→ **WHAT THIS TASK INVOLVES**
Each line of the data that includes "relaxed" must be copied.

Collected data
※ ※ ※

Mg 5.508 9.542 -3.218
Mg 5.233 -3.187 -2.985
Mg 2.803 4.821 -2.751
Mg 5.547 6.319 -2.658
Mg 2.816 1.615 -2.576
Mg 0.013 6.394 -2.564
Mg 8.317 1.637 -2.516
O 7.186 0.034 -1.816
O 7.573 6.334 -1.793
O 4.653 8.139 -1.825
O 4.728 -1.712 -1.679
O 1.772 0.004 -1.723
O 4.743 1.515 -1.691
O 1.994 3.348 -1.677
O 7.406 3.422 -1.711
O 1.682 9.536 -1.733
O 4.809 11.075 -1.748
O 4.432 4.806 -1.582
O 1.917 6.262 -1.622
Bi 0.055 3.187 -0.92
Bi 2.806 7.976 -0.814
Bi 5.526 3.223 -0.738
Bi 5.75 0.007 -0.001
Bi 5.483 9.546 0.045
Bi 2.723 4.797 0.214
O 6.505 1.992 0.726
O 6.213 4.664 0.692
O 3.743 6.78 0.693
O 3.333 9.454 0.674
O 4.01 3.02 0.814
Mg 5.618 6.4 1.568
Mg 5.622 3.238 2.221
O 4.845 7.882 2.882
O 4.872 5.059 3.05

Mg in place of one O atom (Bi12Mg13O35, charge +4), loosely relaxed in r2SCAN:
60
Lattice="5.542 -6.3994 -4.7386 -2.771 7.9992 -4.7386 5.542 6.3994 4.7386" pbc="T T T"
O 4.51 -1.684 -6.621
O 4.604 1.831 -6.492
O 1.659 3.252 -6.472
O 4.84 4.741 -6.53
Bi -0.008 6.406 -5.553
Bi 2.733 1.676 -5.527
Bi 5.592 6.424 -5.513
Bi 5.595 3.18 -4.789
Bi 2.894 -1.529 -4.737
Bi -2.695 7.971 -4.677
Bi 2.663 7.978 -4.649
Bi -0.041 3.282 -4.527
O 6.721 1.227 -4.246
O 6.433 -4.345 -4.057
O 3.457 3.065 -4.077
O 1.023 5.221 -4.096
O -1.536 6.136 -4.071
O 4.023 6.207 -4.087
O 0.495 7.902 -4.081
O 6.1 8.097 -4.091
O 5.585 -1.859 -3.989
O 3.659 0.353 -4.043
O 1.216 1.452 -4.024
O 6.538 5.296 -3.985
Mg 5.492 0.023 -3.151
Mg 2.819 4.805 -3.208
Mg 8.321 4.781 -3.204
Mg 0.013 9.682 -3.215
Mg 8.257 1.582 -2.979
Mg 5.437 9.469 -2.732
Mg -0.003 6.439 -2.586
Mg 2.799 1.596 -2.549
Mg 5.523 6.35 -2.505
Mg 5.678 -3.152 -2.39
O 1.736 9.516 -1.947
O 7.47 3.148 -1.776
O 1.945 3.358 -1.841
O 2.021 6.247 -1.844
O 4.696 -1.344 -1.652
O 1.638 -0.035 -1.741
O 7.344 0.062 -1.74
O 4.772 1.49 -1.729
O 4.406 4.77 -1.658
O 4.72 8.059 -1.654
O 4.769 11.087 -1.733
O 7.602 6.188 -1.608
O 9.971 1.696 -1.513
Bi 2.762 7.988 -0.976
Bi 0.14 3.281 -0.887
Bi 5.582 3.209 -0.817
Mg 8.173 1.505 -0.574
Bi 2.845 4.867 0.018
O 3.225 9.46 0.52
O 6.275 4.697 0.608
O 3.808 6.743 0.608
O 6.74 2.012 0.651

※ ※ ※

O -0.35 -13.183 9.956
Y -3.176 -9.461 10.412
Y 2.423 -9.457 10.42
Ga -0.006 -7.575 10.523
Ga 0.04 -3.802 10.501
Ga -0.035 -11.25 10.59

※ ※ ※

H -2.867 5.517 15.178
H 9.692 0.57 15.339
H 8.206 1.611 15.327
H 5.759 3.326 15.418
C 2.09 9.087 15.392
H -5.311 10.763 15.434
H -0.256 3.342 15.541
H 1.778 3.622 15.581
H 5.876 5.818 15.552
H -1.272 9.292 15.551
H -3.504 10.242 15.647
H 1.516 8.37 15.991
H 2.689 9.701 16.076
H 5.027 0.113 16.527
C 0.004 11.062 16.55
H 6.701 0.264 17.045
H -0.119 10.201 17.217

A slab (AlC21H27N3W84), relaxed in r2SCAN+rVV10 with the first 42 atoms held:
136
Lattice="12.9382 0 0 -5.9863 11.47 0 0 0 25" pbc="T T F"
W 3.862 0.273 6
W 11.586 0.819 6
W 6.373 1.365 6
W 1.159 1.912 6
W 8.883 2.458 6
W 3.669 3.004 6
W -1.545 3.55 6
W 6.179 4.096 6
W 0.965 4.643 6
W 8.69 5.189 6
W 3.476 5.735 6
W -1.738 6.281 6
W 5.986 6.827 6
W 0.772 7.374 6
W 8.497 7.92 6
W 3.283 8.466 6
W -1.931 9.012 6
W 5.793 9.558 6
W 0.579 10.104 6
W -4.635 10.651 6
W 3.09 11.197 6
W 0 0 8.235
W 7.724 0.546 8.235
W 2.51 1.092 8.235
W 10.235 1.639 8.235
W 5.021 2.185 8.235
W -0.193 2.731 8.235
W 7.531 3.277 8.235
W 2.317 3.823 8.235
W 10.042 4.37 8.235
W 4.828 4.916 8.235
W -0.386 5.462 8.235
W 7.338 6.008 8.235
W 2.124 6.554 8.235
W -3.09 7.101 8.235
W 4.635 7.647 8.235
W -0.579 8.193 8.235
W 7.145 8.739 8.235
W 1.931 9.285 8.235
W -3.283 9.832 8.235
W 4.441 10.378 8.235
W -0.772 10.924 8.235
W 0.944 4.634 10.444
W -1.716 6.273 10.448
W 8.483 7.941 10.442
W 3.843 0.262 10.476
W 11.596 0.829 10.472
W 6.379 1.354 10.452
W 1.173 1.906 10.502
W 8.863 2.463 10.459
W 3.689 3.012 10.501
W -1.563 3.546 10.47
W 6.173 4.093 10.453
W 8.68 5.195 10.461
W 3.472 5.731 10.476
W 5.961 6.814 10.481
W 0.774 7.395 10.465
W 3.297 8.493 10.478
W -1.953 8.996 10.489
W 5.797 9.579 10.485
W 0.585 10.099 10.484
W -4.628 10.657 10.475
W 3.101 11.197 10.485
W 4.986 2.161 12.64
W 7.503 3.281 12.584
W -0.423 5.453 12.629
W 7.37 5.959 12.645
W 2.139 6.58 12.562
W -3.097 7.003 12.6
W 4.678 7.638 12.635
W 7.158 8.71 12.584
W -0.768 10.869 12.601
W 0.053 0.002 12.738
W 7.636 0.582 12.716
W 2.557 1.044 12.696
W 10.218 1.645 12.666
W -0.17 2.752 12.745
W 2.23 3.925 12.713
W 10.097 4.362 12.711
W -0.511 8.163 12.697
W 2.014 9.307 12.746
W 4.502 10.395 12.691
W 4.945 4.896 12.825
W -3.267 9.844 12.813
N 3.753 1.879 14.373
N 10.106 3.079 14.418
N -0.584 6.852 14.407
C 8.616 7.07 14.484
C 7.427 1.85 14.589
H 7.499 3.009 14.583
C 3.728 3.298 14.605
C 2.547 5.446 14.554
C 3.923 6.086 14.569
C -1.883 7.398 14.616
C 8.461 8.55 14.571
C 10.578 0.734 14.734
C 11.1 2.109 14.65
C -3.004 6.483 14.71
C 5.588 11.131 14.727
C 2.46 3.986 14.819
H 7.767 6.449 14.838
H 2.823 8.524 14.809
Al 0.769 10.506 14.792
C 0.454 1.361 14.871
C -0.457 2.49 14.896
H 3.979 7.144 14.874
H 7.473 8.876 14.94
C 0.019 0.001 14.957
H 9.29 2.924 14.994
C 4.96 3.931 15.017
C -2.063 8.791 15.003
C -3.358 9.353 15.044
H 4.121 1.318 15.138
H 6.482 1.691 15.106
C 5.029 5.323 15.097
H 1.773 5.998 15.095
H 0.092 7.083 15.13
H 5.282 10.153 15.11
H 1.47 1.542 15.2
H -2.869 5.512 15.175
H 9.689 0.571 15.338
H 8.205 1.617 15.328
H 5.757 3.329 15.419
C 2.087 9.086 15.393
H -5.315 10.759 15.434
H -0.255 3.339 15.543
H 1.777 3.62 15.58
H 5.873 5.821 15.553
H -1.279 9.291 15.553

※ ※ ※

→ **EXPECTED ANSWER**
Mg in place of one O atom (Bi12Mg13O35, charge +4), loosely relaxed in r2SCAN:
A slab (AlC21H27N3W84), relaxed in r2SCAN+rVV10 with the first 42 atoms held:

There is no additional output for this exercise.